Assigned task:
Every line below between the one holding "[DFT-PBEsol] Ga2Hf5Sb (space" and the one holding "[DFT-r2SCAN] As2Se3 (space", inclusive, should be copied exactly, and no other line.

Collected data
Computed values

[DFT-HSE06] Sn2Zn2Rb3Cs (space group Pm), Al dopant on a Zn site (Al(Zn)), 1 out of 8 (remark: doubtful: it includes the strain energy of another functional's geometry): ΔE_sub = 0.64 eV
[DFT-HSE06] Ca5Ga2Al (space group Fmmm), In substituting for Ga, 1 in 8: ΔE_sub = 0.17 eV
[SOGGA11] weberite-type InAg2MgF7, Al dopant on an In site (Al(In)), 1 out of 4 (remark: doubtful: it includes the strain energy of another functional's geometry): ΔE_sub = -3.59 eV
[SOGGA] CdSrRb2As2 (space group P-4m2), In dopant on a Cd site (In(Cd)), 1 out of 4 (remark: doubtful: it includes the strain energy of another functional's geometry): ΔE_sub = 0.29 eV
[DFT-PBEsol] Ga2Hf5Sb (space group Fmmm), Sn dopant on a Sb site (Sn(Sb)), 1 out of 4: ΔE_sub = 0.49 eV
[DFT-r2SCAN] As2Se3 (space group C2/m), Mn dopant on an As site (Mn(As)) (6-fold site), 1 out of 12 (remark: doubtful: it includes the strain energy of another functional's geometry): ΔE_sub = -1.52 eV
[DFT (LDA)] TiSn2O4 (space group P42/mbc), Ir dopant on a Sn site (Ir(Sn)), 1 out of 8 (remark: doubtful: it includes the strain energy of another functional's geometry): ΔE_sub = 4.60 eV
[PET-OMat-S (machine-learned potential)] Nb3Te4 (space group P63/m), Na dopant on a Nb site (Na(Nb)), 1 out of 18: ΔE_sub = 0.84 eV
[DFT-r2SCAN] Sc3SiC (space group Pm-3m), In dopant on a Si site (In(Si)), 1 out of 7: ΔE_sub = -0.23 eV
[DFT-HSE06] CdCN2 (space group R-3m), Pb dopant on a Cd site (Pb(Cd)), 1 out of 13 (remark: doubtful: it includes the strain energy of another functional's geometry): ΔE_sub = 0.62 eV
[r2SCAN+SOC] Zr3O (space group P6322), Pb dopant on a Zr site (Pb(Zr)), 1 out of 18 (remark: doubtful: it includes the strain energy of another functional's geometry): ΔE_sub = 0.95 eV
[DFT-PBEsol] In3Hf2Mg (space group Cmmm), Li dopant on a Mg site (Li(Mg)), 1 out of 6: ΔE_sub = -0.15 eV
[DFT-HSE06] chalcopyrite AlCuS2, Cr dopant on a Cu site (Cr(Cu)), 1 out of 10: ΔE_sub = 0.17 eV
[BEEF-vdW] Zn7Pd (space group Fm-3m), Mg dopant on a Zn site (Mg(Zn)) (next to 12 Zn), 1 out of 28 (remark: doubtful: it includes the strain energy of another functional's geometry): ΔE_sub = -0.10 eV
[DFT-r2SCAN] Pd2Si (space group P31m), Ca substituting for Pd (4-fold site), 1 in 18: ΔE_sub = 1.81 eV
[DFT-PBEsol] CoTi4Zr (space group P4/mmm), Ta dopant on a Zr site (Ta(Zr)), 1 out of 4: ΔE_sub = 0.31 eV
[HSE06+D3(BJ)] ZrHf3SSe7 (space group P3m1), Te dopant on a Se site (Te(Se)) (site 7 of 7), 1 out of 21 (remark: doubtful: it includes the strain energy of another functional's geometry): ΔE_sub = 0.95 eV
[rev-vdW-DF2] TaMoS4 (space group P-6m2), As substituting for S (next to 3 Mo), 1 in 16: ΔE_sub = 1.94 eV
[DFT-HSE06] Ag2ZnAsS4 (space group I-4), Si substituting for As, 1 in 4 (remark: doubtful: it includes the strain energy of another functional's geometry): ΔE_sub = -3.30 eV
[MACE-MPA-0 (machine-learned potential)] PtIr (space group P4/nmm), Cu dopant on an Ir site (Cu(Ir)), 1 out of 16: ΔE_sub = 0.18 eV
[DFT-PBEsol] WCaO4 (space group C2/c), Ba dopant on a Ca site (Ba(Ca)), 1 out of 4 (remark: doubtful: it relaxed to a cell whose proportions differ from the given one's by over 8%): ΔE_sub = 0.59 eV
[DFT-PBEsol] Sc4PSe2S (space group P2/m), I dopant on a S site (I(S)), 1 out of 4: ΔE_sub = 3.05 eV
[r2SCAN+rVV10] Ca2MnPd3As4 (space group P-4m2), Zr substituting for Ca, 1 in 8 (remark: doubtful: it includes the strain energy of another functional's geometry): ΔE_sub = 1.25 eV
[WC] KCuO (space group I4/mmm), Rb substituting for K, 1 in 12: ΔE_sub = 0.10 eV
[optB88-vdW] IrNi3La2Ge4 (space group Cmm2), In dopant on a Ge site (In(Ge)) (next to 2 Ir and 2 Ni), 1 out of 12 (remark: doubtful: it includes the strain energy of another functional's geometry): ΔE_sub = 0.85 eV
[r2SCAN+D4] Sb2SeTe2 (space group P-1), As dopant on a Se site (As(Se)) (6-fold site), 1 out of 6 (remark: doubtful: it includes the strain energy of another functional's geometry): ΔE_sub = 1.01 eV
[SevenNet-l3i5+D3(BJ) (machine-learned potential)] Sn3HfS7Se (space group Cm), As dopant on a S site (As(S)) (site 5 of 7), 1 out of 14: ΔE_sub = 1.66 eV
[r2SCAN+rVV10] hexagonal Ge2Bi2Te5, As dopant on a Te site (As(Te)) (next to 3 Bi and 3 Ge), 1 out of 20 (remark: doubtful): ΔE_sub = 0.80 eV
[PET-OMat-S (machine-learned potential)] Co8Ta3Ti (space group P-4m2), Sc dopant on a Ta site (Sc(Ta)) (next to 12 Co and 4 Ta), 1 out of 6: ΔE_sub = -0.12 eV
[DFT-PBEsol] Ti4AuZn (space group P4/mmm), Nb substituting for Ti (next to 8 Ti and 4 Zn), 1 in 16: ΔE_sub = 0.46 eV
[DFT-r2SCAN] VCr2Mn (space group I4/mmm), Ni substituting for Mn, 1 in 8 (remark: doubtful: the cells may be in different spin or electronic states, so their differences needn't come from the stated change): ΔE_sub = -5.89 eV
[DFT-PBEsol] SnPd2Ca (space group P63/mmc), Zn dopant on a Sn site (Zn(Sn)), 1 out of 8: ΔE_sub = 0.66 eV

Result below:
[DFT-PBEsol] Ga2Hf5Sb (space group Fmmm), Sn dopant on a Sb site (Sn(Sb)), 1 out of 4: ΔE_sub = 0.49 eV
[DFT-r2SCAN] As2Se3 (space group C2/m), Mn dopant on an As site (Mn(As)) (6-fold site), 1 out of 12 (remark: doubtful: it includes the strain energy of another functional's geometry): ΔE_sub = -1.52 eV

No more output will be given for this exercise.